Search the records for the string "surface" and copy every line in which it appears.

## [GIVEN ENTRIES]
——

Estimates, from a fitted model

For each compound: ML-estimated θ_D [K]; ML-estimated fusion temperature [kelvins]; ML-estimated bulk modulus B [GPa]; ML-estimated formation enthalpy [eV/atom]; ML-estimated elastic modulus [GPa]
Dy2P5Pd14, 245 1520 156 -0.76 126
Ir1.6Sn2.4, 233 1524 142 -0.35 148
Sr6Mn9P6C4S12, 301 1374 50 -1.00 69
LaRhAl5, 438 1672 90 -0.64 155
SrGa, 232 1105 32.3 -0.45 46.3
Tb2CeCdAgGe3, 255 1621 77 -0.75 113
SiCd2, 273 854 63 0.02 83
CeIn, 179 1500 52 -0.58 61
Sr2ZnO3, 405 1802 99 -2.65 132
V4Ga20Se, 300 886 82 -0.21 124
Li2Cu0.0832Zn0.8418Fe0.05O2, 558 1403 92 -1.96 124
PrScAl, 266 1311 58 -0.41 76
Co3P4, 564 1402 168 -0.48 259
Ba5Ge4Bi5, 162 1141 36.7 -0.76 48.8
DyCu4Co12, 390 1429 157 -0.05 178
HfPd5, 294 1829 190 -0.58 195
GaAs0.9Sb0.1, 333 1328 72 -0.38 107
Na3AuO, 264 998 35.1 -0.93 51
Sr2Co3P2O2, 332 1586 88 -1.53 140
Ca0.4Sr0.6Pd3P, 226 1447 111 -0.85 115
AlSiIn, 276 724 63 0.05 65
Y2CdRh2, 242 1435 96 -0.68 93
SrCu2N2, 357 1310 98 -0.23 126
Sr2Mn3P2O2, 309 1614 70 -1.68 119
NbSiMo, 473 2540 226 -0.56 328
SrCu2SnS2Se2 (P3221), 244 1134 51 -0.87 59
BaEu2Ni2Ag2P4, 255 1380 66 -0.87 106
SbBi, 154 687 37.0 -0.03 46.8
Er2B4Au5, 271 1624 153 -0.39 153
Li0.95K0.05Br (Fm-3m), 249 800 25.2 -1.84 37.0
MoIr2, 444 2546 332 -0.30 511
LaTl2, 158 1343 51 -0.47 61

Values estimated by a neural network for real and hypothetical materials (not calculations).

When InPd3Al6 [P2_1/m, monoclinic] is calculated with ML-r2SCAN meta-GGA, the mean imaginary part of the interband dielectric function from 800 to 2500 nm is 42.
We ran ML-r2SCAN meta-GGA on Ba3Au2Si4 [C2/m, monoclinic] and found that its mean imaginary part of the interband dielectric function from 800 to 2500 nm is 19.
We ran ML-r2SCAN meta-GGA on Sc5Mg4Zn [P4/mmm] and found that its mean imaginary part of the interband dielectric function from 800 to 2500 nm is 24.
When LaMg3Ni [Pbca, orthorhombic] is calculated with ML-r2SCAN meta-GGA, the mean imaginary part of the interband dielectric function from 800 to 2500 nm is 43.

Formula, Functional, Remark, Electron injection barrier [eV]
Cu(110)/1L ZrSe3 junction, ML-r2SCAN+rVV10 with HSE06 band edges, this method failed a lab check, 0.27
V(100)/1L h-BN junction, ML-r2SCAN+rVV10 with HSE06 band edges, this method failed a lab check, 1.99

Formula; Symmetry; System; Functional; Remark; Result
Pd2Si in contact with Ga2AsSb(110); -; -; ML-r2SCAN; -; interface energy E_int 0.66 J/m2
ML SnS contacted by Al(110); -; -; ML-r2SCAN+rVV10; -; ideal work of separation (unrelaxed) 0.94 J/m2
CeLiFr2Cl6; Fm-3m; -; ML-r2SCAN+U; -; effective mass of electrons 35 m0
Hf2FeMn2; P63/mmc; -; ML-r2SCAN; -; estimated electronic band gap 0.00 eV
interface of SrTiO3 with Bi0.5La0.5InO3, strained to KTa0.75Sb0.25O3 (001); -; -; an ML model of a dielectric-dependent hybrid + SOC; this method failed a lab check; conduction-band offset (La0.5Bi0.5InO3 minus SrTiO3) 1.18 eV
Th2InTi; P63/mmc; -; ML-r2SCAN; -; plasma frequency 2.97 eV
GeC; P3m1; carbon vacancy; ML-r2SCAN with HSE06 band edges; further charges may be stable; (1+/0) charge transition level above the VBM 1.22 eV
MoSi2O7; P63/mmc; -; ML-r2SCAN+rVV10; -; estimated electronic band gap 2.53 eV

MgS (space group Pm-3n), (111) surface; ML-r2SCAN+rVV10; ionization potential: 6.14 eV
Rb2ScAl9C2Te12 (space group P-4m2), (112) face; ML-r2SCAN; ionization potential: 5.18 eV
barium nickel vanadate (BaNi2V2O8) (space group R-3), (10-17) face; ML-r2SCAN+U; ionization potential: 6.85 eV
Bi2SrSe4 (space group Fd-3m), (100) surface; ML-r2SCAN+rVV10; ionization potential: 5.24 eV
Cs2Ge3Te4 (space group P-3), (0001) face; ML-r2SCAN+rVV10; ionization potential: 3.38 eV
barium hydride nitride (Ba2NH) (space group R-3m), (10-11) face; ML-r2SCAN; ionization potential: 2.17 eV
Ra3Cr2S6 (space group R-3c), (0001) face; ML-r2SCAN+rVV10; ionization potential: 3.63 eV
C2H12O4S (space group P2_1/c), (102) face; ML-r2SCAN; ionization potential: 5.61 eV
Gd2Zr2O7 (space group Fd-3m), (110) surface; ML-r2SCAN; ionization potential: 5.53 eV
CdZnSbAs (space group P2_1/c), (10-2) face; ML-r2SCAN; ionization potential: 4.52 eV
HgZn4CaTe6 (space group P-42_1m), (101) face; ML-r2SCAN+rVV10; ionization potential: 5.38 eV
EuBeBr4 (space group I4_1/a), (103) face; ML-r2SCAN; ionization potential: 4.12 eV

——

## [ANSWER TO THE EXERCISE]
MgS (space group Pm-3n), (111) surface; ML-r2SCAN+rVV10; ionization potential: 6.14 eV
Bi2SrSe4 (space group Fd-3m), (100) surface; ML-r2SCAN+rVV10; ionization potential: 5.24 eV
Gd2Zr2O7 (space group Fd-3m), (110) surface; ML-r2SCAN; ionization potential: 5.53 eV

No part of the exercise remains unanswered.